GOAL OF THE EXERCISE: Using the data below, return the stretch from the line that contains "scalar-relativistic r2SCAN run on an isolated pair of neutral I" through the line that contains "scalar-relativistic r2SCAN run on neutral K", both included, exactly as it stands and nothing beyond it.

** Opening DATASET ENTRIES block **

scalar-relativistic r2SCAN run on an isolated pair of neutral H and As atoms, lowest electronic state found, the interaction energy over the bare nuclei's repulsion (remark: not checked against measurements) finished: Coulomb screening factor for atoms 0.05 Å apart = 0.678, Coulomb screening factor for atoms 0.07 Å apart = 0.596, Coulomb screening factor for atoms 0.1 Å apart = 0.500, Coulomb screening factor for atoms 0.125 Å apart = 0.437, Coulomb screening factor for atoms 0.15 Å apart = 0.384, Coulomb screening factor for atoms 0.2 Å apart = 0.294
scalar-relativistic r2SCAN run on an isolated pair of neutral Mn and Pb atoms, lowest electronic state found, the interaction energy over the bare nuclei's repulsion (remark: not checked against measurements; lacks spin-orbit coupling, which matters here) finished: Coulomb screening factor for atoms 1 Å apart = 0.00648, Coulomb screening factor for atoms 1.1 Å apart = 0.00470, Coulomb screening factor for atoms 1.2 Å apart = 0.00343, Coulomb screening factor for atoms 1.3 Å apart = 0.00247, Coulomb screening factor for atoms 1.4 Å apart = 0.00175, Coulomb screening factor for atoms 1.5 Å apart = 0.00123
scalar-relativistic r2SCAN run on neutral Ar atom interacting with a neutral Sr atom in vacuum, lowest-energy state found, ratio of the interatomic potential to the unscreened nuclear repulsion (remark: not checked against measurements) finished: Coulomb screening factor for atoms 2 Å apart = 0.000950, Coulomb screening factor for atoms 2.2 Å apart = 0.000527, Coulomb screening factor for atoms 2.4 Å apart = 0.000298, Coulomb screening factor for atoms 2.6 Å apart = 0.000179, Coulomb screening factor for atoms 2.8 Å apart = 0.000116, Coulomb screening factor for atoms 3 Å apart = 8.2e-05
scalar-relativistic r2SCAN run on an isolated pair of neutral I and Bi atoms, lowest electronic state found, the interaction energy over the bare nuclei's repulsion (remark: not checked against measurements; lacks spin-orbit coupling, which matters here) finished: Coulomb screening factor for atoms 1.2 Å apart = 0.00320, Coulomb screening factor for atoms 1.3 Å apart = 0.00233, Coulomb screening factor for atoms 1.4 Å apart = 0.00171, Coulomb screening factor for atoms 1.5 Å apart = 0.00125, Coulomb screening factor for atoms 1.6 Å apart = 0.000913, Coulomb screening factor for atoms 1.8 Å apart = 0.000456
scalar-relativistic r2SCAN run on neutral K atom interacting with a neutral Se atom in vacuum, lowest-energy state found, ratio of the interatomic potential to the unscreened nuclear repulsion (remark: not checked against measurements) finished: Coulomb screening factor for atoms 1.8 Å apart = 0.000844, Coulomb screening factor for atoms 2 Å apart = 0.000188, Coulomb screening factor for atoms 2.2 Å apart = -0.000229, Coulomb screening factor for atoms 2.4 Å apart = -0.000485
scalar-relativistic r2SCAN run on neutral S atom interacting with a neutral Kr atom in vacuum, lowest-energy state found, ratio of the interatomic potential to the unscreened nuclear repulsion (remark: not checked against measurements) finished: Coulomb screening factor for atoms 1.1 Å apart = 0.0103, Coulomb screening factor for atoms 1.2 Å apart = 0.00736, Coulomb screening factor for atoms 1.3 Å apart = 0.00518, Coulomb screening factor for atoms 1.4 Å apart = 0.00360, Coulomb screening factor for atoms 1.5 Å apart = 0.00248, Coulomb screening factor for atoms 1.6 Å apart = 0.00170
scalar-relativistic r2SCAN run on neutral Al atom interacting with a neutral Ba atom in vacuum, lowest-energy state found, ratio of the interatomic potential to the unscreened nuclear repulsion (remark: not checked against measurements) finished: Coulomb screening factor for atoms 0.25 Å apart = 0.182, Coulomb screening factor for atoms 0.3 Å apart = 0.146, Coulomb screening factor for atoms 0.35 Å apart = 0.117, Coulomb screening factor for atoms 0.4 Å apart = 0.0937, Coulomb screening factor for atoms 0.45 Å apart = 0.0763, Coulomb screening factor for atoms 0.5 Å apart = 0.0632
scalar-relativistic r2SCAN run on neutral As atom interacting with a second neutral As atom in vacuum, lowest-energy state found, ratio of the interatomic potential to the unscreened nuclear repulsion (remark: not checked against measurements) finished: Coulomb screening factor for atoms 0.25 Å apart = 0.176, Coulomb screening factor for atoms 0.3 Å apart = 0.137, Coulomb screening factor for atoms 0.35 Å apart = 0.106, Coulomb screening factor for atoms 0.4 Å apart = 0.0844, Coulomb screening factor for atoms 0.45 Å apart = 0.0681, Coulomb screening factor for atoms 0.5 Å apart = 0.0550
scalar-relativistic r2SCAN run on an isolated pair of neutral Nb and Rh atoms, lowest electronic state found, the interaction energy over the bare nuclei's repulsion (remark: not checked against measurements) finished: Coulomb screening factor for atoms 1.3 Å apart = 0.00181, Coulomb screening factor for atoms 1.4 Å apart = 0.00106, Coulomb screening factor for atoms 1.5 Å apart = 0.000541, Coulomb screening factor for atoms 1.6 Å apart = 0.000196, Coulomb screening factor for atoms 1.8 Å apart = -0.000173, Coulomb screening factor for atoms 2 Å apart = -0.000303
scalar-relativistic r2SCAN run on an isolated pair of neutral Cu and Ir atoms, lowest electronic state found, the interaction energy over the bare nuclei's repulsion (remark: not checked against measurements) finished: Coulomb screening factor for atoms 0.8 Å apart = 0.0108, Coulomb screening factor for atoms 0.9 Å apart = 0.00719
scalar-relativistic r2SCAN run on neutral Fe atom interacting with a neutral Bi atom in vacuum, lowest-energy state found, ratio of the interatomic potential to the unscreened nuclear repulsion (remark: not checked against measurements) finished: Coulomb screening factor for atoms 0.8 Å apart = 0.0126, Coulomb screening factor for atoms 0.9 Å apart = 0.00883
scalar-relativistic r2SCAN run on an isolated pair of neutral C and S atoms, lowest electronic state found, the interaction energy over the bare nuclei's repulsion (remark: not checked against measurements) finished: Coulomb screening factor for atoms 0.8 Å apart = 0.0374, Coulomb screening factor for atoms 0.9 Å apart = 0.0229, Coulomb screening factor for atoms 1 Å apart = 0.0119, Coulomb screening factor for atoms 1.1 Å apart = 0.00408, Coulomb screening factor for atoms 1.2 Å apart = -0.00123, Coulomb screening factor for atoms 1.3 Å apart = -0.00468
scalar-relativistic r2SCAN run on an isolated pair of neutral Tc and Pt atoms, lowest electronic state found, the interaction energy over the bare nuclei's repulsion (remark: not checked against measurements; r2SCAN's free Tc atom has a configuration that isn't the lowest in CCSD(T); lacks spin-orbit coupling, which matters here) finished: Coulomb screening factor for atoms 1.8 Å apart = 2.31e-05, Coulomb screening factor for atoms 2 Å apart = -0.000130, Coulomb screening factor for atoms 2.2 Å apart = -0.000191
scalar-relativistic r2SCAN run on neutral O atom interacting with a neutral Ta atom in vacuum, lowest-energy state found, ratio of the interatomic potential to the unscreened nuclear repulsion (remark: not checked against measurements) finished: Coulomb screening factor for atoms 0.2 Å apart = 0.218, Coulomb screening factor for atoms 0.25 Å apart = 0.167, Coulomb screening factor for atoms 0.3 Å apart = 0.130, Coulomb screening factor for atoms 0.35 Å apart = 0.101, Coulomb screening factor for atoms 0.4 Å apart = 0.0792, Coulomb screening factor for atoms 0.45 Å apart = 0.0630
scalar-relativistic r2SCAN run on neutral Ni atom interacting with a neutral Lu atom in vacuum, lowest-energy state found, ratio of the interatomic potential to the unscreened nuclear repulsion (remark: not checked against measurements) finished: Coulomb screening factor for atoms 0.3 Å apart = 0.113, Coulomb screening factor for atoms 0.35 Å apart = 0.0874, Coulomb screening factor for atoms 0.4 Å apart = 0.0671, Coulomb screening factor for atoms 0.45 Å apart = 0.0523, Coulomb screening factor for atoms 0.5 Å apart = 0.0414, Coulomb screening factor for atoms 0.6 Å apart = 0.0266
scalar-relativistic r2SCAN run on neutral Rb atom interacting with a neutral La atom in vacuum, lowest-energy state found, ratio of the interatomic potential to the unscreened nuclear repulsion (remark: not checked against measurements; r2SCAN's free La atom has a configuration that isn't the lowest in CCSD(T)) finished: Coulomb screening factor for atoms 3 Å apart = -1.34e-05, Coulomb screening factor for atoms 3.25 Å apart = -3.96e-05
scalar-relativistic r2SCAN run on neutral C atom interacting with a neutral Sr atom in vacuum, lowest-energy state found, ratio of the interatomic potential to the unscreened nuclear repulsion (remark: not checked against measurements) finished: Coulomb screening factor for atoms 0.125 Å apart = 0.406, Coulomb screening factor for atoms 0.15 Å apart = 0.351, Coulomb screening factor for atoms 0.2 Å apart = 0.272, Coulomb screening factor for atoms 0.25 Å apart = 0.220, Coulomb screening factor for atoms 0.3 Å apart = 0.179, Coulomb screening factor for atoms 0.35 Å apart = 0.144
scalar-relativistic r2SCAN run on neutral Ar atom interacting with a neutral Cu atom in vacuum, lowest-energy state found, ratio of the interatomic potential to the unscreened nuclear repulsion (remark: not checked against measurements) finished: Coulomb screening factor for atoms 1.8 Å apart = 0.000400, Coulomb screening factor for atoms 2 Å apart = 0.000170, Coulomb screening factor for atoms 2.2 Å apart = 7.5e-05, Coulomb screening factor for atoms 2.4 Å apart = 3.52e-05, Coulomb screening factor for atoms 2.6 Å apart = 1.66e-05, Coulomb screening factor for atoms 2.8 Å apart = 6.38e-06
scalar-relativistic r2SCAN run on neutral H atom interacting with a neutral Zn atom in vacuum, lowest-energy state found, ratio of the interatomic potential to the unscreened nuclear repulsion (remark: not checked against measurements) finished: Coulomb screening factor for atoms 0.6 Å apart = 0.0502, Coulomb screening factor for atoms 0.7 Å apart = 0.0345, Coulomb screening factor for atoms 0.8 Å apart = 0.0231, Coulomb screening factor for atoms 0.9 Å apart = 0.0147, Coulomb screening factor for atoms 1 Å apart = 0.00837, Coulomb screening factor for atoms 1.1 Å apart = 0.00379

** Closing DATASET ENTRIES block **

ANSWER FOR THE TASK:
scalar-relativistic r2SCAN run on an isolated pair of neutral I and Bi atoms, lowest electronic state found, the interaction energy over the bare nuclei's repulsion (remark: not checked against measurements; lacks spin-orbit coupling, which matters here) finished: Coulomb screening factor for atoms 1.2 Å apart = 0.00320, Coulomb screening factor for atoms 1.3 Å apart = 0.00233, Coulomb screening factor for atoms 1.4 Å apart = 0.00171, Coulomb screening factor for atoms 1.5 Å apart = 0.00125, Coulomb screening factor for atoms 1.6 Å apart = 0.000913, Coulomb screening factor for atoms 1.8 Å apart = 0.000456
scalar-relativistic r2SCAN run on neutral K atom interacting with a neutral Se atom in vacuum, lowest-energy state found, ratio of the interatomic potential to the unscreened nuclear repulsion (remark: not checked against measurements) finished: Coulomb screening factor for atoms 1.8 Å apart = 0.000844, Coulomb screening factor for atoms 2 Å apart = 0.000188, Coulomb screening factor for atoms 2.2 Å apart = -0.000229, Coulomb screening factor for atoms 2.4 Å apart = -0.000485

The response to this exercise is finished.